Your assignment
The material below contains a line with "Surrogate-model predictions" and a line with "2. diamond cubic". Copy exactly those two lines and all lines between them.

Information
■ ■ ■ ■ ■

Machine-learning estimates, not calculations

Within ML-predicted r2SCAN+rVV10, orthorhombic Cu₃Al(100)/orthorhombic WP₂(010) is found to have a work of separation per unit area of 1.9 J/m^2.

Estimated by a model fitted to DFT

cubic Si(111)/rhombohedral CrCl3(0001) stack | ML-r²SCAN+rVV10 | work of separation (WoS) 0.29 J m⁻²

■ ■ ■ ■ ■

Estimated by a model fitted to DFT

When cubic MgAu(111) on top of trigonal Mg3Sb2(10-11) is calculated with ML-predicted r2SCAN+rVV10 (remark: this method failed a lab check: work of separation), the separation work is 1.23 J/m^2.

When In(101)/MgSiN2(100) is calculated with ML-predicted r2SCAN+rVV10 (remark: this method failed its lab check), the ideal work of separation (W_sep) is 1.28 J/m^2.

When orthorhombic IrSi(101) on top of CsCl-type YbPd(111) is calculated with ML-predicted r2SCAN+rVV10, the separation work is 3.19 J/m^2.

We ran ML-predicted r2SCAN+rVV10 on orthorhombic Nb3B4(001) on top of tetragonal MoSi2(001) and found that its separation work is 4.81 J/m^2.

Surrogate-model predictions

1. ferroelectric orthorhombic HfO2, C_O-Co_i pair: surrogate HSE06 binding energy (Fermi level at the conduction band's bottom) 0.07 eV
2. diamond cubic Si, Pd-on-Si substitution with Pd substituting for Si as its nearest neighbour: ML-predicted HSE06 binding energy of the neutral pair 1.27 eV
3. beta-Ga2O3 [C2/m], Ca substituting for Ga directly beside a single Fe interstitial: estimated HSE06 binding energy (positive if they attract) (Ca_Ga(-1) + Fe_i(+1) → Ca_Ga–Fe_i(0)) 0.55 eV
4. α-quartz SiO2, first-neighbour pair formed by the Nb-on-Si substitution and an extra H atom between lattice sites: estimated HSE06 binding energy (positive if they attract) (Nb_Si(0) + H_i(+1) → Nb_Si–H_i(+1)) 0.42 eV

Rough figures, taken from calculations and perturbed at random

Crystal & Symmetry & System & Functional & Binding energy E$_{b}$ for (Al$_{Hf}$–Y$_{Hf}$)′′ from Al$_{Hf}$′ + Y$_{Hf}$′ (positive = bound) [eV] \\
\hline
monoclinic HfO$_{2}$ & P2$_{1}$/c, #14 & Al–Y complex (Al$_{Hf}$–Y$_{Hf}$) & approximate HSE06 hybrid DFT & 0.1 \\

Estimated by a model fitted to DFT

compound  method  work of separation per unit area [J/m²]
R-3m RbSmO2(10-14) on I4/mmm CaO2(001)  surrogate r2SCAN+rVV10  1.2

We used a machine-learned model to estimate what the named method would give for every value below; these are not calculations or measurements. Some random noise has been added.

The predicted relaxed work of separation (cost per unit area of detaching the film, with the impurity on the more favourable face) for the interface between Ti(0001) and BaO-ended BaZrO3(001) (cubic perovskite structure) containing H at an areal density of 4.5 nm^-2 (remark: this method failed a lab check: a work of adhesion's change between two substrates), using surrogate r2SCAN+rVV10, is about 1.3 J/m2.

■ ■ ■ ■ ■

Result
Surrogate-model predictions

1. ferroelectric orthorhombic HfO2, C_O-Co_i pair: surrogate HSE06 binding energy (Fermi level at the conduction band's bottom) 0.07 eV
2. diamond cubic Si, Pd-on-Si substitution with Pd substituting for Si as its nearest neighbour: ML-predicted HSE06 binding energy of the neutral pair 1.27 eV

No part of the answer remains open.